§ PROBLEM: "Answer" is the word to look for; copy each line of the listing where it occurs.

════

Simulation summary

We ran LDA on La-substituted wurtzite GaN (16.7% cation-site substitution) ((0001)-oriented film at +3% biaxial strain, single Ga<sub>40</sub>La<sub>8</sub>N<sub>48</sub> special quasirandom structure) (remark: not checked against measurements) and found that its longitudinal wave velocity along the c axis at constant electric displacement is 6.68 km s⁻¹. When Gd-substituted wurtzite GaN (33.3% cation-site substitution) ((0001)-oriented film at -2% biaxial strain, single Ga<sub>32</sub>Gd<sub>16</sub>N<sub>48</sub> special quasirandom structure) is calculated with LDA (remark: not checked against measurements), the longitudinal wave velocity along the c axis at constant electric displacement is 6.01 km s⁻¹. We ran r²SCAN+rVV10 on wurtzite-type ZnO with lithium substituted on 16.7% and boron on 16.7% of the cation sites (zero stress, one Zn<sub>32</sub>Li<sub>8</sub>B<sub>8</sub>O<sub>48</sub> special quasirandom structure (SQS)) (remark: not checked against measurements) and found that its longitudinal wave velocity along the c axis at constant electric displacement is 5.93 km s⁻¹. We ran GGA-PBEsol on wurtzite Al0.83Sc0.17N with Y on 4.17% of the cation sites (stress-free, one quasi-random Al38Sc8Y2N48 cell) and found that its longitudinal wave velocity along the c axis at constant electric displacement is 9.17 km s⁻¹. We ran r²SCAN on Lu-substituted wurtzite Ga<sub>0.75</sub>Sc<sub>0.25</sub>N (12.5% cation-site substitution) (zero stress, one Ga<sub>30</sub>Sc<sub>12</sub>Lu<sub>6</sub>N<sub>48</sub> special quasirandom structure (SQS)) (remark: not checked against measurements) and found that its longitudinal wave velocity along the c axis at constant electric displacement is 6.28 km s⁻¹. When In-substituted wurtzite AlN (16.7% cation-site substitution) ((0001)-oriented film at +3% biaxial strain, single Al<sub>40</sub>In<sub>8</sub>N<sub>48</sub> special quasirandom structure) is calculated with GGA-PBEsol (remark: not checked against measurements), the longitudinal wave velocity along the c axis at constant electric displacement is 8.73 km s⁻¹. We ran r²SCAN on wurtzite-type AlN with zinc substituted on 8.33% and silicon on 8.33% of the cation sites ((0001)-oriented film at -3% biaxial strain, single Al<sub>40</sub>Zn<sub>4</sub>Si<sub>4</sub>N<sub>48</sub> special quasirandom structure) (remark: not checked against measurements) and found that its longitudinal wave velocity along the c axis at constant electric displacement is 11.31 km s⁻¹. When wz-AlN ((0001) layer biaxially strained by -2%) is calculated with LDA (remark: not checked against measurements), the longitudinal wave velocity along the c axis at constant electric displacement is 11.48 km s⁻¹. When Gd-substituted wurtzite AlN (16.7% cation-site substitution) (zero stress, one Al<sub>40</sub>Gd<sub>8</sub>N<sub>48</sub> special quasirandom structure (SQS)) is calculated with GGA-PBEsol, the longitudinal wave velocity along the c axis at constant electric displacement is 8.20 km s⁻¹. We ran r²SCAN+rVV10 on wurtzite-type GaN with zinc substituted on 8.33% and germanium on 8.33% of the cation sites (zero stress, one Ga<sub>40</sub>Zn<sub>4</sub>Ge<sub>4</sub>N<sub>48</sub> special quasirandom structure (SQS)) (remark: not checked against measurements) and found that its longitudinal wave velocity along the c axis at constant electric displacement is 8.02 km s⁻¹. We ran r²SCAN on w-Al<sub>0.67</sub>Sc<sub>0.33</sub>N with 6.25% Ge and 2.08% compensating vacancies on the cation sublattice (zero stress, one Al<sub>28</sub>Sc<sub>16</sub>Ge<sub>3</sub>N<sub>48</sub> special quasirandom structure (SQS)) and found that its longitudinal wave velocity along the c axis at constant electric displacement is 8.49 km s⁻¹. We ran LDA on Gd-substituted wurtzite AlN (8.33% cation-site substitution) ((0001)-oriented film at 0% biaxial strain, single Al<sub>44</sub>Gd<sub>4</sub>N<sub>48</sub> special quasirandom structure) (remark: not checked against measurements) and found that its longitudinal wave velocity along the c axis at constant electric displacement is 9.41 km s⁻¹. We ran GGA-PBEsol on Zn-substituted wurtzite BeO (16.7% cation-site substitution) (zero stress, one Be<sub>40</sub>Zn<sub>8</sub>O<sub>48</sub> special quasirandom structure (SQS)) (remark: not checked against measurements) and found that its longitudinal wave velocity along the c axis at constant electric displacement is 10.28 km s⁻¹. When wurtzite Al0.75Sc0.25N with La on 2.08% of the cation sites (stress-free, one quasi-random Al35Sc12LaN48 cell) is calculated with r²SCAN, the longitudinal wave velocity along the c axis at constant electric displacement is 9.18 km s⁻¹. We ran GGA-PBEsol on wurtzite-type AlN with magnesium substituted on 8.33% and silicon on 8.33% of the cation sites ((0001)-oriented film at -1% biaxial strain, single Al<sub>40</sub>Mg<sub>4</sub>Si<sub>4</sub>N<sub>48</sub> special quasirandom structure) (remark: not checked against measurements) and found that its longitudinal wave velocity along the c axis at constant electric displacement is 10.82 km s⁻¹. We ran LDA on wurtzite AlN with B on 8.33% of the cation sites ((0001) film at +2% biaxial strain, one quasi-random Al44B4N48 cell) (remark: not checked against measurements) and found that its longitudinal wave velocity along the c axis at constant electric displacement is 10.64 km s⁻¹. When wurtzite-type AlN with calcium substituted on 8.33% and hafnium on 8.33% of the cation sites ((0001)-oriented film at -2% biaxial strain, single Al<sub>40</sub>Ca<sub>4</sub>Hf<sub>4</sub>N<sub>48</sub> special quasirandom structure) is calculated with LDA (remark: not checked against measurements), the longitudinal wave velocity along the c axis at constant electric displacement is 9.07 km s⁻¹. When Lu-substituted wurtzite AlN (33.3% cation-site substitution) ((0001)-oriented film at 0% biaxial strain, single Al<sub>32</sub>Lu<sub>16</sub>N<sub>48</sub> special quasirandom structure) is calculated with GGA-PBEsol (remark: not checked against measurements), the longitudinal wave velocity along the c axis at constant electric displacement is 6.40 km s⁻¹. When wurtzite Al0.75Sc0.25N with Y on 4.17% of the cation sites (stress-free, one quasi-random Al34Sc12Y2N48 cell) is calculated with r²SCAN+rVV10, the longitudinal wave velocity along the c axis at constant electric displacement is 9.07 km s⁻¹. We ran LDA on wurtzite AlN with Mg on 8.33% of the cation sites and Hf on 8.33% of the cation sites ((0001) film at 0% biaxial strain, one quasi-random Al40Mg4Hf4N48 cell) (remark: not checked against measurements) and found that its longitudinal wave velocity along the c axis at constant electric displacement is 8.97 km s⁻¹. We ran r²SCAN+rVV10 on wurtzite GaN with 16.7% Sc on the cation sublattice, the Sc atoms occupying only every other basal plane (relaxed lattice, Ga<sub>40</sub>Sc<sub>8</sub>N<sub>48</sub> simulation cell) (remark: not checked against measurements) and found that its longitudinal wave velocity along the c axis at constant electric displacement is 7.71 km s⁻¹. When wurtzite-type GaN with beryllium substituted on 16.7% and zirconium on 16.7% of the cation sites (zero stress, one Ga<sub>32</sub>Be<sub>8</sub>Zr<sub>8</sub>N<sub>48</sub> special quasirandom structure (SQS)) is calculated with LDA (remark: not checked against measurements), the longitudinal wave velocity along the c axis at constant electric displacement is 7.36 km s⁻¹. We ran r²SCAN on Lu-substituted wurtzite GaN (8.33% cation-site substitution) ((0001)-oriented film at -2% biaxial strain, single Ga<sub>44</sub>Lu<sub>4</sub>N<sub>48</sub> special quasirandom structure) (remark: not checked against measurements) and found that its longitudinal wave velocity along the c axis at constant electric displacement is 7.57 km s⁻¹. We ran HSE06 on wurtzite AlN with Zn on 6.25% of the cation sites and compensating vacancies on 2.08% of the N sites (stress-free, one quasi-random Al45Zn3N47 cell) and found that its longitudinal wave velocity along the c axis at constant electric displacement is 10.55 km s⁻¹.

Simulation summary

Compound & Symmetry & Case & Method & Remark & Substitution energy [eV] \\
\hline
layered lithium cobalt oxide & - & tin atom occupying a cobalt lattice site (Sn$_\text{Co}$), +2% (0001) epitaxial strain, dopant fraction 1/13 & r2SCAN meta-GGA & doubtful: it includes the strain energy of another functional's geometry & 0.44 \\
ordered Ge$_{0.25}$Si$_{0.75}$O$_2$ & Cmmm & Al substituting for Si (site 2 of 2), 1 of 6 replaced & rSCAN & doubtful: it includes the strain energy of another functional's geometry & 0.88 \\
MoSiC$_2$ & P6$_3$mc & Sb substituting for Si, 1 of 8 replaced & r2SCAN meta-GGA & - & 2.99 \\
BaCu$_2$As$_2$ & I4/mmm & Pd substituting for Cu, 1 of 10 replaced & r2SCAN meta-GGA & - & -0.49 \\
Calculated properties

With HSE06, we obtain for Li on the Hg site (Li_Hg) in magnesium mercury sulfide Mg2HgS3 (space group No. 43) a transition level (+/-) above Ev of 0.75 eV and a transition level (+/-) below Ec of 1.99 eV. Calculations on the Cl–Nb complex (Cl_O–Nb_Zr) in baddeleyite (ZrO2) with r2SCAN yield a transition level (4+/2+) above Ev of -0.31 eV, a double donor level (2+/+) above Ev of 2.79 eV, a donor level (+/0) above Ev of 3.23 eV, an acceptor level (0/-) above Ev of 4.17 eV and a double acceptor level (-/2-) above Ev of 4.37 eV. With r2SCAN+rVV10 with HSE06 band edges, we obtain for Li on the Zn site (Li_Zn) in ordered Cd0.5Zn0.5Te (space group No. 8) (Wyckoff site 2a, x = 0.49, y = 0, z = 0.49) an acceptor level (0/-) above Ev of 0.04 eV and an acceptor level (0/-) below Ec of 1.79 eV. Calculations on the F–S complex (F_N–S_N) in gallium nitride GaN with r2SCAN yield a transition level (3+/+) above Ev of 1.25 eV. Calculations on the C–Ge complex (C_O–Ge_In) in bixbyite In2O3 with HSE06 (remark: the host may rearrange around C_O–Ge_In(+5); C_O–Ge_In(+5) may not be converged) yield a transition level (5+/3+) above Ev of 1.55 eV and a transition level (5+/3+) below Ec of 1.05 eV. Calculations on Mg on the Al site (Mg_Al) in ordered Ga0.25Al1.75O3 (space group No. 148) (18f site, fractional coordinates 0.0, 0.5, 0.15) with r2SCAN with HSE06 band edges (remark: further charges may be stable) yield an acceptor level (0/-) above Ev of 1.58 eV and an acceptor level (0/-) below Ec of 5.82 eV. Calculations on Eu on the Zn site (Eu_Zn) in spinel ZnAl2S4 with HSE06 yield a donor level (+/0) above Ev of 0.95 eV and a donor level (+/0) below Ec of 2.48 eV. Calculations on H at an interstitial site (H_i) in barium copper oxide BaCu2O2 (space group No. 141) with DD-RSH-CAM yield a donor level (+/0) above Ev of 2.03 eV, a donor level (+/0) below Ec of 1.49 eV, an acceptor level (0/-) above Ev of 2.73 eV and an acceptor level (0/-) below Ec of 0.78 eV. Calculations on O on the As site (O_As) in barium silver arsenide BaAgAs (space group No. 194) with r2SCAN+rVV10 with HSE06 band edges yield a donor level (+/0) above Ev of 0.28 eV, a donor level (+/0) below Ec of 0.41 eV, an acceptor level (0/-) above Ev of 0.45 eV and an acceptor level (0/-) below Ec of 0.24 eV. Calculations on a Ga antisite on the Zn site (Ga_Zn) in defect chalcopyrite ZnGa2Se4 with DD-RSH-CAM (remark: further charges may be stable) yield a transition level (+/-) above Ev of 2.84 eV and a transition level (+/-) below Ec of 0.15 eV. Calculations on Ti at an interstitial site (Ti_i) in 4H-SiC (space group No. 186) with r2SCAN with HSE06 band edges yield a donor level (+/0) above Ev of 2.82 eV and a donor level (+/0) below Ec of 0.32 eV. Calculations on Mg on the Al site (Mg_Al) in langasite-type Ca3Al3NbSi2O14 with r2SCAN with HSE06 band edges yield an acceptor level (0/-) above Ev of 1.43 eV and an acceptor level (0/-) below Ec of 4.17 eV.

Computed values

dissociative electron ionisation of an isolated PtF6 molecule giving neutral PtF5, F⁺ and 2 outgoing electrons by PBE0-D3(BJ)//ωB97X-D3(BJ) (remark: not checked against measurements) → minimum energy thermochemically required for the reaction at 0 K 19.61 eV
gas-phase dissociative electron attachment e⁻ + Mg(OH)(OEt) → Mg(OH) + OEt⁻ by r²SCAN-D4//ωB97X-D3(BJ) (remark: not checked against measurements) → minimum energy thermochemically required for the reaction at 0 K 2.24 eV
the gas-phase dissociative ionization e⁻ + PH2(NHMe) → PH2 + NHMe⁺ (rearranged) + 2 e⁻ by PBE0-D3(BJ)//ωB97X-D3(BJ) (remark: not checked against measurements) → minimum energy thermochemically required for the reaction at 0 K 9.03 eV
gas-phase dissociative ionization e⁻ + GaCl2(SMe) → GaCl(SMe)⁺ + Cl + 2 e⁻ by PBE0-D3(BJ)//ωB97X-D3(BJ) (remark: not checked against measurements) → minimum energy thermochemically required for the reaction at 0 K 11.56 eV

Q: What does HSE06 give for an O vacancy in amorphous In-Ga oxide (In:Ga = 1:2) (32 sampled sites that can trap electrons, Fermi level at the conduction band minimum) (remark: a learned potential made the glass; not checked against measurements)?
A: The proportion of sites with a stable charge of 0 is 53 % and the proportion of sites with a stable charge of +2 is 47 %.

Q: What does r²SCAN+rVV10 give for w-Al$_{0.75}$Sc$_{0.25}$N:In with In at 8.33% of cation sites (stress-free, one quasi-random Al32Sc12In4N48 cell, uniform polarization reversal through the layered hexagonal structure) (remark: this method missed its lab check; real films switch at far lower fields)?
A: The forward-switching intrinsic E$_{c}$, from the steepest gradient of the energy–polarization path is 19.7 MV/cm and the ideal coercive field from the steepest point of the switching energy profile, backward is 18.6 MV/cm.

Task: estimate the rev-vdW-DF2 result for the reaction Al(CH3)3* → Al(CH3)2* + CH3* on Al/Ni-terminated NiAl(110) precovered with 3.7 (Cp) per nm² (1.64 nm² cell) (remark: this method missed its lab check on clean surfaces' barriers; the barrier may be too high, as the path starts above the reactants' lowest state; the saddle has no imaginary mode on a rigid slab; the saddle is mainly another motion than the bond's breaking).
Answer: energy of the activated complex relative to the reactant in the gas phase 0.57 eV

Task: estimate the HSE06 on r²SCAN geometries result for an O atom (bonded to 1 In and 3 Zn; 3.41 Å from the defect) at interstitial H (charge -1; as H on metal; nearest metals Zn at 1.7 Å, In at 1.8 Å, In at 2.7 Å, Zn at 3.3 Å and In at 3.4 Å) in amorphous phase of In-Ga-Zn-O with 1:3:6 cation stoichiometry (remark: such values missed their lab check; a learned potential made the glass; usually not the lowest form at this charge).
Answer: ¹⁷O quadrupole coupling C_Q (eQV_zz/h) -2.04 MHz

Q: What does r2SCAN give for 2D NbOBr$_{2}$ (monolayer, NbOI$_{2}$ prototype) (at +4% strain along the metal-oxygen chain axis with the other axis held, uniform polarization reversal at fixed lattice) (remark: not checked against measurements)?
A: The switching barrier is 208.48 meV per 8-atom cell.

Q: What does harmonic transition-state theory on RPBE//rev-vdW-DF2 give for the dissociation step *CHC → *CH + *C on the (321) facet of Mo?
A: The decadic logarithm of the forward rate coefficient in s⁻¹ at 200 °C is -1.0, the decadic logarithm of the forward rate coefficient in s⁻¹ at 300 °C is 1.5, the decadic logarithm of the forward rate coefficient in s⁻¹ at 400 °C is 3.3 and the log₁₀(k_−1/s⁻¹), reverse step, per site with θ = 1 for each reacting adsorbate, T = 300 °C is 3.6.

bond scission of adsorbed CCHCHCHCC that gives CCCHCHCC* and H* on molybdenum (111) by harmonic transition-state theory on RPBE//rev-vdW-DF2 => log10 of the forward rate constant in s⁻¹ at 200 °C 7.0, log10 of the forward rate constant in s⁻¹ at 300 °C 8.1, log10 of the forward rate constant in s⁻¹ at 400 °C 8.9, log10 of the reverse rate constant in s⁻¹ at 300 °C, per site at unit coverages 2.7
α-aluminium oxide, N substituting for O next to an O-site vacancy, charge -1, atom: O with 4 Al at 1.83 to 2.02 Å, 2.6 Å from the defect by PBEsol ΔSCF on r²SCAN geometries (remark: such values missed their lab check) => binding-energy shift of the O 1s photoemission peak from its position in the defect-free material -0.65 eV
amorphous InGaZnO4 (cooled at 3 K/ps), In atom (bonded to 5 O and 1 H; to 6 O without the defect; 2.01 Å from the defect) at interstitial H (charge -1; as H on metal; nearest metals Zn at 1.8 Å, In at 2.0 Å, In at 2.4 Å, Ga at 2.7 Å and Ga at 2.7 Å) by LAK on r²SCAN geometries (remark: such values missed their lab check, which had only other elements; a learned potential made the glass; usually not the lowest form at this charge) => ¹¹⁵In C_Q -206 MHz
amorphous SiO2 with 4.1 OH per nm², reaction O-H* + Ru(EtCp)2 → O-Ru(EtCp)* + EtCpH (Ru(EtCp)2 = bis(ethylcyclopentadienyl)ruthenium) at a full inhibitor layer of hexamethyldisilazane (bound by SiMe3(NHSiMe3) + H* → SiC3H9* + SiC3H11N; 2.8 per nm²), less one molecule per cell,, 1.45 nm² cell, gas at 10 Pa by transition-state theory on r²SCAN+rVV10 (remark: not checked against measurements; one patch of a glass that a learned potential made; the slab has a lower form; with estimated vibrations) => log10 of the first-order rate constant for desorption of the gaseous product in s⁻¹ at 250 °C 6.4, log10 of the reactive sticking probability at 250 °C -23.0
bare (110) face of RuAl, N atom (bonded to 2 C and Ti; N-C 1.43 to 1.44 Å, N-Ti 1.95 Å) of intact adsorbed Ti(NMe2)4, coverage = 1.00/nm2 by RPBE ΔSCF on r²SCAN+rVV10 geometries (remark: not checked against measurements) => N 1s binding energy shift with respect to N bound to 2 C and one Ti in gas-phase TDMAT (work function of the adsorbate-free surface added) -0.05 eV
Al-doped rutile TiO2 with 2 Al replacing Ti and 1 O vacancy per 16 formula units, fully strained single-domain (101) epilayer on RuO2, lowest-energy configuration sampled, SG P1, axes as in ideal rutile, at 0 K and constant strain by r²SCAN+rVV10 with PBEsol's Born charges and ε∞ (remark: this method missed its lab check; the rutile cell can't hold a distortion that may lower it; functionals disagree over twofold along one direction; for one orientation of the dopants; the cell is polar, so this may be a frozen ferroelectric's response; undoped rutile TiO2 comes out much too soft) => average static dielectric constant 184, static dielectric constant perpendicular to the film 322, εa(0) 83.2, total (electronic + ionic) dielectric constant along b 71.8, static permittivity parallel to the c axis 396
non-crystalline Si3N4 with 4.3 surface NH2 and 4.3 surface NH per square nanometer, reaction RuCpEt(CO)2 → RuC9H10O2* (in which the surface's Si-N bond parts; RuCpEt(CO)2 = dicarbonyl(cyclopentadienyl)(ethyl)ruthenium) at a full inhibitor layer of acetic acid (bound by AcOH + NH2* → C2H3O2* + NH3; 4.3 per nm²), slab cell with a surface area of 1.16 nm² by r²SCAN+rVV10 (remark: one patch of a glass that a learned potential made; the slab has a lower form) => Bader charge on the reacting Si atom in the transition state 3.18 e, Bader charge on the reacting N atom in the transition state -1.65 e, Bader charge on the reacting C atom in the transition state 0.96 e, Bader charge on the reacting O atom in the transition state -1.28 e
reaction Ru(cymene)(chd)* → Ru(cyclo[C(CH(CH3)2)CHCHC(CH2)CHCH])(chd)* + H* on Ru(0001) precovered with 10.1 H per nm², 1.59 nm² cell, chd: 1,3-cyclohexadiene, cymene: p-cymene by r²SCAN+rVV10//rev-vdW-DF2 (remark: the same calculation in rev-vdW-DF2 missed its lab check on clean surfaces' barriers; the search may have missed a lower arrangement of the layer; any barrier to entering the layer is left out) => transition-state energy referenced to the vapor-phase reactant -1.50 eV
HF/H3O⁺ pathway for Si–O cleavage of the SiO_xN_y model cluster SiF3-OSi(NH2)3 in water, associative mechanism, 3 additional explicit waters, preformed etchant complex at 1 mol/L by ωB97M-V/SMD//B3LYP-D4 (remark: this method missed its lab check) => gas-phase electronic contribution to ΔG‡ at 25 °C 18.7 kJ/mol, implicit solvation contribution to the free energy barrier at 25 °C 27.9 kJ/mol, ZPE contribution to ΔG‡ at 25 °C -8.0 kJ/mol, ΔH‡_thermal (25 °C, excl. ZPE) -3.5 kJ/mol, entropic contribution (−TΔS‡) to the Gibbs free energy of activation at 25 °C 7.5 kJ/mol
the reaction SiCl* → Cl* + Si* on Si-terminated ZrSi2(021) (axes c < a < b) by r²SCAN+rVV10//rev-vdW-DF2 (remark: not checked against measurements) => reaction energy for separately adsorbed reactants and products -0.43 eV
the gas-phase reaction BiH2(NiPr2) → BiH + HNiPr2 by CCSD(T)//PBE0-D3(BJ) (remark: not checked against measurements; spin-orbit coupling is treated only roughly) => reaction enthalpy at 298 K -29.9 kJ/mol
cyclo[CH(SiI3)CHCHCHCH]* → Cp(ads) + SiI3* on the Si-terminated (10-12) surface of TaSi2 by rev-vdW-DF2 => dTS(Si-C), breaking bond 2.33 angstrom, modulus of the imaginary harmonic frequency of the transition structure on a rigid slab 132 cm-1, Bader charge on the adsorbate in the transition state (net) -0.90 e, ΔE_ZPE‡ for the forward reaction -0.05 eV
the gas-phase dissociative electron attachment e⁻ + TeO2(OH)2 → TeO2(OH) + OH⁻ by r²SCAN-D4//ωB97X-D3(BJ) (remark: not checked against measurements) => thermodynamic threshold energy at 0 K 1.00 eV
a-GaZnO (Ga:Zn = 5:1), O atom (bonded to 3 Ga; 2.89 Å from the defect) at an O vacancy holding one H (charge +1; as H on metal; the missing O was bonded to 2 Ga and 1 Zn; nearest metals Ga at 1.9 Å, Ga at 2.0 Å, Ga at 3.2 Å, Ga at 3.3 Å and Zn at 3.5 Å) by HSE06 on r²SCAN geometries (remark: such values missed their lab check; a learned potential made the glass) => NQCC C_Q for ¹⁷O 6.21 MHz
gaseous Ru(CO)3(NH3), name: amminetricarbonylruthenium by ωB97X-D3(BJ) => minimum Ru–C distance between central atom and ligand 1.850 angstrom, maximum Ru–C distance (central atom to ligand) 1.904 angstrom, Ru–N distance 2.206 angstrom, minimum C-Ru-C angle 89 °, largest C–Ru–C bond angle 141 °, smallest carbon–ruthenium–nitrogen angle 93 °
solid Ba(C9H23N3)(C2H12B2N)2 (C9H23N3 has SMILES CN(C)CCN(C)CCN(C)C, C2H12B2N has SMILES [BH3-][N+]([BH3-])(C)C), molecular crystal, space group P21/c, 4 formula units per primitive cell by r²SCAN+rVV10//rev-vdW-DF2 (remark: the same calculation in rev-vdW-DF2 missed its lab check on differences between like compounds) => energy of sublimation in the static-lattice approximation 154.7 kJ/mol, Δ_subH at 298 K (approximated by static Δ_subE − 2RT) 149.8 kJ/mol
gaseous SbI2, name: antimony diiodide by PBE0-D3(BJ)//ωB97X-D3(BJ) (remark: not checked against measurements; a ground state's spin is unsure; probably a little low, as the bonds to iodine come out too short) => VDE of the anion 3.37 eV
wurtzite-type ZnS, unstrained by LDA (remark: not checked against measurements) => ε⊥(0) relative to c at fixed strain 8.48, static dielectric constant parallel to c at constant strain, ε∥^S 8.99, basal-plane high-frequency permittivity ε∞,11, 3 ∥ c 6.08, ε∞,∥ 6.21
gallium(III) nitride (GaN), K substituting for Ga, spin-polarized, total moment 1 μB at charge state -1 and 0 μB at charge state -2 by r²SCAN => configuration-coordinate difference ΔQ between the q = -1 and q = -2 equilibrium geometries 2.06 amu^½ Å, largest atomic displacement between the -1 and -2 charge states 0.19 angstrom
Cl_Si in RhSi(011) (MnP type, Si termination, depth 2.6 Å), lattice parameters b < a < c by RPBE on rescaled rev-vdW-DF2 geometries (remark: the same calculation in rev-vdW-DF2 missed its lab check on pure metals) => substitution energy of Cl for Si (Cl referenced to gas-phase HCl minus ½ H2, Si to solid Si) 4.57 eV, ΔE_seg (this site minus the equivalent site at 4.2 Å depth) 0.59 eV
baddeleyite-type hafnium dioxide, Sn substituting for Hf next to an O-site vacancy, O site surrounded by 3 Hf atoms averaging 2.08 Å away, m_tot(q = 0) = 0 μB, m_tot(q = -1) = 1 μB by r²SCAN (remark: from an extrapolated curve; such barriers missed their lab check, and real ones can be far lower) => classical barrier to electron trapping by the defect in charge state 0, from configuration-coordinate curves 0.02 eV, activation barrier for capture of an electron at charge 0, Marcus model 0.02 eV
the reaction AlCpI* → Al(Cp)* + I* on Al-terminated Al3Ta(110) by harmonic transition-state theory on rev-vdW-DF2 (remark: this method missed its lab check on barriers) => log10 of the forward rate constant in s⁻¹ at 200 °C 9.9, log10 of the forward rate constant in s⁻¹ at 300 °C 10.5, log10 of the forward rate constant in s⁻¹ at 400 °C 10.8, log10 of the reverse rate constant in s⁻¹ at 300 °C, per site at unit coverages 12.0
gas-phase reaction Fe(acac)3 → Fe(acac)2 + acac, acac: acetylacetonato by r²SCAN-D4//PBE0-D3(BJ) (remark: not checked against measurements; a ground state's spin is unsure) => bond dissociation enthalpy at 298 K 233.1 kJ/mol
reaction Ir(MeCp)* + O* → Ir* + cyclo[C(CH3)(O)CHCHCHCH]* on Ir(111) by r²SCAN+rVV10//rev-vdW-DF2 (remark: the same calculation in rev-vdW-DF2 missed its lab check; the saddle is only one stage's, and another may be higher; a much lower path may exist; DFT didn't follow the whole path) => activation energy Ea (reference: reactants adsorbed separately) 2.15 eV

According to rev-vdW-DF2, ordered SnSe0.5S0.5 [P21/c] (superlattice period 2 + 2) has a mean nearest-neighbour (NN) distance of sulfur for a coordination number of 3 of 2.686 Å and a mean nearest-neighbour (NN) distance of selenium for a coordination number of 3 of 2.810 Å.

════

§ SOLUTION TO THIS EXERCISE:
Answer: energy of the activated complex relative to the reactant in the gas phase 0.57 eV
Answer: ¹⁷O quadrupole coupling C_Q (eQV_zz/h) -2.04 MHz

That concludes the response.